HOW TO COMPLETE THIS TASK: Could you set down exactly the lines in the records below between the line holding "[r²SCAN] H at" and the line holding "[PBEsol] Mn at", inclusive?

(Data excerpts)

Segment Open

Calculated properties

[PBEsol] substitutional Cl on the Sc site at the Σ5 (310)[001] symmetric tilt grain boundary in L1₂-ordered Al3Sc, one solute atom per 1.06 nm² (remark: not checked against measurements): Rice-Wang change in work of separation per solute atom, solute left in its as-cleaved position (negative if embrittling) = -2.41 eV
[PBEsol] Al on the Ti site at the (131) twin boundary in C54 TiSi2, one solute atom per 0.73 nm², with a the shortest axis and c the longest (remark: not checked against measurements): Rice-Wang change in work of separation per solute atom, solute left in its as-cleaved position (negative if embrittling) = -0.37 eV
[r²SCAN] bcc Mo Σ11 (113)[1-10] symmetric tilt grain boundary containing Re, one solute atom per 0.99 nm² (remark: only its sign was checked against measurements): Rice-Wang change in work of separation per solute atom, solute left in its as-cleaved position (negative if embrittling) = 0.65 eV, areal change in separation energy caused by the solute, with no solute rearrangement to other sites on the fracture surface = 0.11 J m⁻²
[r²SCAN] C at the Σ3 (111)[1-10] symmetric tilt grain boundary in bcc W, one solute atom per 0.70 nm² (remark: only its sign was checked against measurements): ΔW_sep per solute atom (Rice-Wang), solute at the most stable site of either fracture surface, negative for embrittlement = 1.10 eV, Δ(2γ_int), solute at its most stable site on either fracture surface = 0.25 J m⁻²
[r²SCAN] Nb solute at the CSL-matched Mo(110)‖Ru(0001) interface, one solute atom per 1.05 nm², matched at 15:16 surface cells, rotated by 24.7°, Ru strained by 3% and 0.9% (remark: this method missed its lab check; an idealized interface, with no sites tried inside the Ru): Rice-Wang strengthening energy per solute atom (positive = strengthening, negative = embrittling), solute remaining on the Ru surface = 0.54 eV, change in work of separation per unit area (solute on the Ru fracture surface) = 0.08 J m⁻²
[RPBE] hcp Ru (10-12)[1-210] symmetric tilt grain boundary containing Sc, one solute atom per 0.69 nm² (remark: only its sign in r2SCAN was checked against measurements): Rice-Wang change in work of separation per solute atom, solute left in its as-cleaved position (negative if embrittling) = -0.26 eV
[RPBE] interstitial C at the metastable form of the coincidence interface of Al-terminated θ-CuAl2(001) with Ta-terminated WC-type TaN(0001), one solute atom per 1.08 nm², matched at 3:15 surface cells, rotated by 15°, TaN strained by 0.1% and -3.7% (remark: the same calculation in r2SCAN missed its lab check; an idealized interface, with no sites tried inside the TaN; the clean interface may be only metastable; the conductor would break within itself first; the fracture surfaces are metastable): solute-induced change in the work of separation per solute atom in the Rice-Wang model, solute on the CuAl2 side after fracture (negative = embrittling) = -0.25 eV
[r²SCAN] interstitial O at the coincidence interface of B20 CoSi(001) with Ti(0001), one solute atom per 1.15 nm², matched at 6:15 surface cells, rotated by 0°, Ti strained by 3.4% and -0.5% (remark: this method missed its lab check; an idealized interface, with no sites tried inside the Ti; the partner has distorted; may not be fully relaxed; the host has moments that may be an artifact; the interface was relaxed in a higher electronic state; the conductor would break within itself first): Rice-Wang strengthening energy per solute atom (positive = strengthening, negative = embrittling), solute remaining on the Ti surface = -1.16 eV, change in work of separation per unit area (solute on the Ti fracture surface) = -0.16 J m⁻²
[r²SCAN] interfacial Al in the Ru(0001)/β-Si3N4(0001) coincidence-lattice supercell, one solute atom per 1.58 nm², matched at 25:3 surface cells, rotated by 30°, Si3N4 strained by 2.6% and 2.6% (remark: this method missed its lab check; an idealized interface, with no sites tried inside the Si3N4; may not be fully relaxed; includes a transfer of charge that parted faces wouldn't have): solute-induced change in the work of separation per solute atom in the Rice-Wang model, solute on the Si3N4 side after fracture (negative = embrittling) = 1.78 eV, segregation-induced change in W_sep per unit area (solute staying on the Si3N4 fracture surface) = 0.18 J m⁻²
[RPBE] Mn segregated at the Σ3 (112)[1-10] symmetric tilt grain boundary in fcc Cu, one solute atom per 0.63 nm² (remark: only its sign in r2SCAN was checked against measurements): ΔW_sep per solute atom (Rice-Wang), solute at the most stable site of either fracture surface, negative for embrittlement = 0.15 eV
[r²SCAN] W at the Σ11 (113)[1-10] symmetric tilt grain boundary in fcc Ir, one solute atom per 0.86 nm² (remark: only its sign was checked against measurements): ΔW_sep per solute atom (Rice-Wang), solute at the most stable site of either fracture surface, negative for embrittlement = 0.04 eV, Δ(2γ_int), solute at its most stable site on either fracture surface = 0.01 J m⁻²
[PBEsol] Co segregated at the Σ3 (111)[1-10] symmetric tilt grain boundary in fcc Rh, one solute atom per 0.75 nm² (remark: only its sign in r2SCAN was checked against measurements): ΔW_sep per solute atom (Rice-Wang), solute at the most stable site of either fracture surface, negative for embrittlement = -0.08 eV
[r²SCAN] Zn substituting for Al at the Σ3 (112)[1-10] symmetric tilt grain boundary in CsCl-type RuAl, one solute atom per 0.87 nm² (remark: not checked against measurements; the host has moments that may be an artifact): ΔW_sep per solute atom (Rice-Wang), solute at the most stable site of either fracture surface, negative for embrittlement = -0.48 eV, Δ(2γ_int), solute at its most stable site on either fracture surface = -0.09 J m⁻², surface segregation energy from a substitutional site in bulk RuAl, solute at its most stable site on either fracture surface (negative if bound) = -0.76 eV
[r²SCAN] H at the coincidence-site interface formed by Mo(110) and 3C-SiC(111) with Si termination, one solute atom per 0.84 nm², matched at 6:5 surface cells, rotated by 19.5°, SiC strained by 2.3% and 0.2% (remark: this method missed its lab check; an idealized interface, with no sites tried inside the SiC; includes a transfer of charge that parted faces wouldn't have): solute-induced change in the work of separation per solute atom in the Rice-Wang model, solute on the SiC side after fracture (negative = embrittling) = -1.39 eV, segregation-induced change in W_sep per unit area (solute staying on the SiC fracture surface) = -0.26 J m⁻²
[RPBE] S on the Si site at the (103)[010] symmetric tilt grain boundary in C11b MoSi2, one solute atom per 0.99 nm² (remark: not checked against measurements): ΔW_sep per solute atom (Rice-Wang), solute at the most stable site of either fracture surface, negative for embrittlement = -2.43 eV
[PBEsol] Zn solute at the CSL-matched Cu(111)‖Ru(0001) interface, one solute atom per 0.72 nm², matched at 13:12 surface cells, rotated by 16.1°, Ru strained by -2.7% and -2.7% (remark: the same calculation in r2SCAN missed its lab check; an idealized interface, with no sites tried inside the Ru; the conductor would break within itself first): Rice-Wang strengthening energy per solute atom (positive = strengthening, negative = embrittling), solute remaining on the Cu surface = -0.12 eV
[PBEsol] Mn at the coincidence-site interface formed by Cu(111) and 3C-SiC(-1-1-1) with C termination, one solute atom per 0.72 nm², matched at 13:9 surface cells, rotated by 13.9°, SiC strained by -1.4% and -1.4% (remark: the same calculation in r2SCAN missed its lab check; an idealized interface, with no sites tried inside the SiC; includes a transfer of charge that parted faces wouldn't have): solute-induced change in the work of separation per solute atom in the Rice-Wang model, solute on the SiC side after fracture (negative = embrittling) = -1.04 eV
[r²SCAN+rVV10] Cu(111)/double-layer graphene coincidence interface containing Ag, one solute atom per 0.66 nm², matched at 12:13 surface cells, rotated by 16.1°, graphene strained by -1.5% and -1.5% (remark: the same calculation in r2SCAN missed its lab check; an idealized interface, with no sites tried inside the graphene): Rice-Wang strengthening energy per solute atom (positive = strengthening, negative = embrittling), solute remaining on the Cu surface = -0.02 eV, change in work of separation per unit area (solute on the Cu fracture surface) = 0.00 J m⁻²
[r²SCAN] F solute at the CSL-matched Ir(111)‖Ti(0001) interface, one solute atom per 1.02 nm², matched at 16:13 surface cells, rotated by 13.9°, Ti strained by 2.7% and 2.7% (remark: this method missed its lab check; an idealized interface, with no sites tried inside the Ti; the interface's composition is only metastable; a lower structure may exist; a lower, rearranged form isn't counted; the conductor would break within itself first): Rice-Wang strengthening energy per solute atom (positive = strengthening, negative = embrittling), solute remaining on the Ti surface = -1.94 eV, change in work of separation per unit area (solute on the Ti fracture surface) = -0.30 J m⁻²
[r²SCAN] Ti replacing Si at the coincidence-lattice interface between Si-terminated CoSi2(111) and Ta-terminated TaN(0001) in the WC structure, one solute atom per 0.86 nm², matched at 7:12 surface cells, rotated by 10.9°, TaN strained by -2.2% and -2.2% (remark: this method missed its lab check; an idealized interface, with no sites tried inside the TaN; the conductor would break within itself first): solute-induced change in the work of separation per solute atom in the Rice-Wang model, solute on the CoSi2 side after fracture (negative = embrittling) = 0.29 eV, segregation-induced change in W_sep per unit area (solute staying on the CoSi2 fracture surface) = 0.05 J m⁻²
[RPBE] Cl at the coincidence-site interface joining Mo(110) to TiN(001), one solute atom per 0.84 nm², matched at 12:10 surface cells, rotated by 26.2°, TiN strained by -1.9% and -4.1% (remark: the same calculation in r2SCAN missed its lab check; an idealized interface, with no sites tried inside the TiN; the fracture surfaces are metastable): solute-induced change in the work of separation per solute atom in the Rice-Wang model, solute on the TiN side after fracture (negative = embrittling) = -2.93 eV
[PBEsol] Ru at the coincidence interface of Mo(110) with β-Si3N4(0001), one solute atom per 1.05 nm², matched at 15:2 surface cells, rotated by 19.5°, Si3N4 strained by 3.6% and 1.5% (remark: the same calculation in r2SCAN missed its lab check; an idealized interface, with no sites tried inside the Si3N4; the fracture surfaces are metastable; includes a transfer of charge that parted faces wouldn't have): solute-induced change in the work of separation per solute atom in the Rice-Wang model, solute on the Si3N4 side after fracture (negative = embrittling) = 1.21 eV
[PBEsol] Cl substituting for Al at the metastable form of the Σ5 (310)[001] symmetric tilt grain boundary in θ-CuAl2, one solute atom per 0.91 nm² (remark: not checked against measurements; a lower structure may exist): ΔW_sep per solute atom (Rice-Wang), solute at the most stable site of either fracture surface, negative for embrittlement = -1.59 eV
[RPBE] hydrogen at the coherent Rh(111)//Ru(0001) interphase boundary, one solute atom per 0.75 nm², matched at 1:1 surface cells, rotated by 0°, Ru strained by -0.6% and -0.6% (remark: the same calculation in r2SCAN missed its lab check; an idealized interface, with no sites tried inside the Ru; the conductor would break within itself first): Rice-Wang strengthening energy per solute atom (positive = strengthening, negative = embrittling), solute remaining on the Ru surface = -0.79 eV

Segment Closed

ANSWER TO THE EXERCISE:
[r²SCAN] H at the coincidence-site interface formed by Mo(110) and 3C-SiC(111) with Si termination, one solute atom per 0.84 nm², matched at 6:5 surface cells, rotated by 19.5°, SiC strained by 2.3% and 0.2% (remark: this method missed its lab check; an idealized interface, with no sites tried inside the SiC; includes a transfer of charge that parted faces wouldn't have): solute-induced change in the work of separation per solute atom in the Rice-Wang model, solute on the SiC side after fracture (negative = embrittling) = -1.39 eV, segregation-induced change in W_sep per unit area (solute staying on the SiC fracture surface) = -0.26 J m⁻²
[RPBE] S on the Si site at the (103)[010] symmetric tilt grain boundary in C11b MoSi2, one solute atom per 0.99 nm² (remark: not checked against measurements): ΔW_sep per solute atom (Rice-Wang), solute at the most stable site of either fracture surface, negative for embrittlement = -2.43 eV
[PBEsol] Zn solute at the CSL-matched Cu(111)‖Ru(0001) interface, one solute atom per 0.72 nm², matched at 13:12 surface cells, rotated by 16.1°, Ru strained by -2.7% and -2.7% (remark: the same calculation in r2SCAN missed its lab check; an idealized interface, with no sites tried inside the Ru; the conductor would break within itself first): Rice-Wang strengthening energy per solute atom (positive = strengthening, negative = embrittling), solute remaining on the Cu surface = -0.12 eV
[PBEsol] Mn at the coincidence-site interface formed by Cu(111) and 3C-SiC(-1-1-1) with C termination, one solute atom per 0.72 nm², matched at 13:9 surface cells, rotated by 13.9°, SiC strained by -1.4% and -1.4% (remark: the same calculation in r2SCAN missed its lab check; an idealized interface, with no sites tried inside the SiC; includes a transfer of charge that parted faces wouldn't have): solute-induced change in the work of separation per solute atom in the Rice-Wang model, solute on the SiC side after fracture (negative = embrittling) = -1.04 eV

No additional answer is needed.